## Exercise aim
Your answer should consist only of the lines below from the one with "Cs2PbZnO4 (space group" through the one with "HfTi2C3 (space group", copied exactly.
________________________________________
AsTeCl (space group Pnma), (103) surface by r2SCAN+rVV10 → specific surface energy 0.32 J/m2
Fe6 P2 Si1(112̄1) surface (space group P6̄) by r²SCAN → specific surface energy 1.33 J/m2
indium vanadate(112) surface (space group Pnc2) by r²SCAN (remark: may be polar) → specific surface energy 1.11 J/m2
Cs2PbZnO4 (space group I-4), (100) surface by r²SCAN → specific surface energy 0.42 J/m2
Ag1 Mo1 Na1 O4(031) surface (space group Imma) by r²SCAN (remark: may be polar) → specific surface energy 0.53 J/m2
As1 Ca1 Fe1 O5(120) surface (space group P2₁2₁2₁) by r2SCAN+U → specific surface energy 0.83 J/m2
Ag6 K1 La1 O12 Sc3 Ta1(112̄0) surface (space group P312) by r²SCAN → specific surface energy 0.68 J/m2
B3 Cs1 F12 Mg1(011̄5) surface (space group R3̄) by r²SCAN → specific surface energy 0.24 J/m2
Ba1 Cl2 F7(100) surface (space group P1) by r²SCAN → specific surface energy 0.21 J/m2
As3 Au1(312) surface (space group I4̄2d) by r2SCAN+rVV10 → specific surface energy 0.48 J/m2
Ge1 Hg1 Sb2(211) surface (space group I4̄2d) by r2SCAN+rVV10 → specific surface energy 0.52 J/m2
beta-berlinite (aluminium phosphate), (101̄1) surface plane by r²SCAN → specific surface energy 1.30 J/m2
Fe3Rh (space group Fm-3m), (100) surface by r²SCAN → specific surface energy 2.65 J/m2
Hf2 Ti5(101̄7) surface (space group R3̄m) by r²SCAN → specific surface energy 1.86 J/m2
VCrCo2Si2 (space group Pmn21), (011) surface by r²SCAN → specific surface energy 2.40 J/m2
K3SiTe3 (space group C2/m), (010) surface by r²SCAN (remark: may be polar) → specific surface energy 0.41 J/m2
Zr2TiO6 (space group P-1), (-213) surface by r²SCAN → specific surface energy 0.91 J/m2
Ca5 P3(0001) surface (space group P6₃/mcm) by r2SCAN+rVV10 → specific surface energy 0.77 J/m2
MnFe2O4 (space group R-3), (14-50) surface by r2SCAN+U (remark: may be polar) → specific surface energy 1.04 J/m2
HfTi2C3 (space group Immm), (010) surface by r²SCAN → specific surface energy 1.76 J/m2
H1 Mg2 Ni2(221) surface (space group Cmce), treated as non-magnetic by r²SCAN → specific surface energy 1.18 J/m2
N6 W1 Zr3(111) surface (space group Ia3̄) by r²SCAN → specific surface energy 1.19 J/m2
Al1 Cr7 O12(101̄2) surface (space group P3) by r2SCAN+U → specific surface energy 1.74 J/m2
K5 Te12 Ti6(001) surface (space group Cm) by r2SCAN+rVV10 → specific surface energy 0.35 J/m2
________________________________________
## Response for this exercise
Cs2PbZnO4 (space group I-4), (100) surface by r²SCAN → specific surface energy 0.42 J/m2
Ag1 Mo1 Na1 O4(031) surface (space group Imma) by r²SCAN (remark: may be polar) → specific surface energy 0.53 J/m2
As1 Ca1 Fe1 O5(120) surface (space group P2₁2₁2₁) by r2SCAN+U → specific surface energy 0.83 J/m2
Ag6 K1 La1 O12 Sc3 Ta1(112̄0) surface (space group P312) by r²SCAN → specific surface energy 0.68 J/m2
B3 Cs1 F12 Mg1(011̄5) surface (space group R3̄) by r²SCAN → specific surface energy 0.24 J/m2
Ba1 Cl2 F7(100) surface (space group P1) by r²SCAN → specific surface energy 0.21 J/m2
As3 Au1(312) surface (space group I4̄2d) by r2SCAN+rVV10 → specific surface energy 0.48 J/m2
Ge1 Hg1 Sb2(211) surface (space group I4̄2d) by r2SCAN+rVV10 → specific surface energy 0.52 J/m2
beta-berlinite (aluminium phosphate), (101̄1) surface plane by r²SCAN → specific surface energy 1.30 J/m2
Fe3Rh (space group Fm-3m), (100) surface by r²SCAN → specific surface energy 2.65 J/m2
Hf2 Ti5(101̄7) surface (space group R3̄m) by r²SCAN → specific surface energy 1.86 J/m2
VCrCo2Si2 (space group Pmn21), (011) surface by r²SCAN → specific surface energy 2.40 J/m2
K3SiTe3 (space group C2/m), (010) surface by r²SCAN (remark: may be polar) → specific surface energy 0.41 J/m2
Zr2TiO6 (space group P-1), (-213) surface by r²SCAN → specific surface energy 0.91 J/m2
Ca5 P3(0001) surface (space group P6₃/mcm) by r2SCAN+rVV10 → specific surface energy 0.77 J/m2
MnFe2O4 (space group R-3), (14-50) surface by r2SCAN+U (remark: may be polar) → specific surface energy 1.04 J/m2
HfTi2C3 (space group Immm), (010) surface by r²SCAN → specific surface energy 1.76 J/m2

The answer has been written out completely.